What this task involves →
The required answer is every line of the data containing the word "r²SCAN".

··· Data for this task

Machine-learning estimates for real and hypothetical materials (not first-principles results)

Q: What does ML-r2SCAN+rVV10 give for AgZnHg (Ama2)?
A: The shear modulus is 20 GPa.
# Output of a DFT surrogate for possibly hypothetical materials (not calculations)

Formula & Symmetry & Theory & Remark & Predicted band gap [eV] \\
\hline
monoclinic CsRbK$_{2}$OBr$_{2}$ & P2$_{1}$, monoclinic & ML-r2SCAN+rVV10 & - & 1.6 \\
Sm2AlGe3 & Pnma & ML-r²SCAN & 4f levels left out & 0.0 \\
orthorhombic Si$_{4}$IrW$_{3}$O$_{16}$ & Cmmm, orthorhombic & ML-r2SCAN+rVV10 & - & 0.0 \\
orthorhombic Sr$_{2}$GaSbS$_{5}$ & Pnma, orthorhombic & ML-r2SCAN+rVV10 & - & 2.4 \\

Learned estimates of DFT results for possibly hypothetical materials

With ML-DFT-r2SCAN, we obtain for SnGaGeO<sub>x</sub> glass (Sn:Ga:Ge = 66:27:7) (remark: a learned potential made the glass) an ε(0) of 13.6.
Calculations on TmZrGe<sub>4</sub> (Amm2, #38) with ML-DFT-r2SCAN yield a ρ(300 K) of 26.0 μΩ·cm.
Calculations on the interface of AlAs with Al<sub>0.125</sub>Ga<sub>0.875</sub>As<sub>0.8125</sub>P<sub>0.1875</sub> on GaAs(001) with ML-HSE06+SOC (remark: this method failed a lab check) yield a conduction band discontinuity ΔE<sub>c</sub> (positive if higher in Al<sub>0.125</sub>Ga<sub>0.875</sub>As<sub>0.8125</sub>P<sub>0.1875</sub>) of 0.09 eV.
With ML-r²SCAN+rVV10, we obtain for Ag<sub>2</sub>GeS<sub>3</sub>(010) [Cmc2<sub>1</sub>] covered by AuSn(10-10) [P6<sub>3</sub>/mmc] (remark: this method failed a lab check) an ideal work of separation of 0.82 J/m².
Calculations on Ba26YO26N (Fm-3m) (at 300 K) with ML-DFT-r2SCAN yield a κ<sub>lat</sub> without phonon-isotope scattering of 1.40 W/m·K.
With ML-DFT-r2SCAN, we obtain for Na2CN2 (C2/m) an α<sub>V</sub>/3 at 300 K of 25.7 ppm/K.
Calculations on La<sub>6</sub>Zn<sub>12</sub>CuPt<sub>7</sub> (R-3m, #166) with ML-DFT-r2SCAN yield a plasma frequency of 3.22 eV.
Calculations on crystalline NbTa on amorphous Al2O3 with ML-DFT-r2SCAN (remark: a learned potential made the glass) yield an unrelaxed interfacial separation energy per unit area of 3.24 J/m².
Calculations on CaY<sub>5</sub>Hf<sub>3</sub>Mg<sub>6</sub>Sc (Pmmm, #47) with ML-DFT-r2SCAN yield a ρ(300 K) of 88 μΩ·cm.
Calculations on Ge–Sb–Te glass (7 at.% Ge, 14 at.% Sb and 79 at.% Te) with ML-r²SCAN with HSE06's shift (remark: a learned potential made the glass; this method failed a lab check) yield an estimated Tauc-plot optical bandgap of 0.51 eV.
Calculations on SiO<sub>2</sub>/HfO<sub>2</sub> (amorphous, dipole layer: Nb oxide, cation dose: 3.6×10¹⁴/cm²) with ML-DFT-r2SCAN (remark: a learned potential made the glass; this method failed a lab check; the HfO2 is largely crystalline) yield a gate threshold voltage shift of -0.238 V.
With ML-r²SCAN+rVV10, we obtain for Ba<sub>3</sub>ZnUS<sub>6</sub> (R-3c, #167) an electron effective mass m* of 8.5 m₀.
Calculations on YVZn<sub>8</sub>Cu<sub>3</sub>Au<sub>12</sub> (Pmmn, #59) with ML-DFT-r2SCAN yield a formation enthalpy of -0.28 eV atom⁻¹.
With ML-r²SCAN+rVV10, we obtain for Sn–Ge–Sb–Se glass (5 at.% Sn, 15 at.% Ge, 22 at.% Sb and 58 at.% Se) (remark: a learned potential made the glass) a Young's modulus of 19.9 GPa.
Calculations on La/Sc site exchange in La<sub>2</sub>Sc<sub>2</sub>ZnRu<sub>3</sub> (Pmn2<sub>1</sub>, #31) (charge: 0) with ML-DFT-r2SCAN yield a ΔE for site exchange of a nearby atom pair of 0.24 eV.
With ML-DFT-r2SCAN, we obtain for the Zr<sub>3</sub>Ti<sub>2</sub>Te<sub>3</sub> (0001) surface (P6<sub>3</sub>/mcm, #193) a surface energy γ of 0.78 J/m².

······

Final answer →
Sm2AlGe3 & Pnma & ML-r²SCAN & 4f levels left out & 0.0 \\
With ML-r²SCAN+rVV10, we obtain for Ag<sub>2</sub>GeS<sub>3</sub>(010) [Cmc2<sub>1</sub>] covered by AuSn(10-10) [P6<sub>3</sub>/mmc] (remark: this method failed a lab check) an ideal work of separation of 0.82 J/m².
Calculations on Ge–Sb–Te glass (7 at.% Ge, 14 at.% Sb and 79 at.% Te) with ML-r²SCAN with HSE06's shift (remark: a learned potential made the glass; this method failed a lab check) yield an estimated Tauc-plot optical bandgap of 0.51 eV.
With ML-r²SCAN+rVV10, we obtain for Ba<sub>3</sub>ZnUS<sub>6</sub> (R-3c, #167) an electron effective mass m* of 8.5 m₀.
With ML-r²SCAN+rVV10, we obtain for Sn–Ge–Sb–Se glass (5 at.% Sn, 15 at.% Ge, 22 at.% Sb and 58 at.% Se) (remark: a learned potential made the glass) a Young's modulus of 19.9 GPa.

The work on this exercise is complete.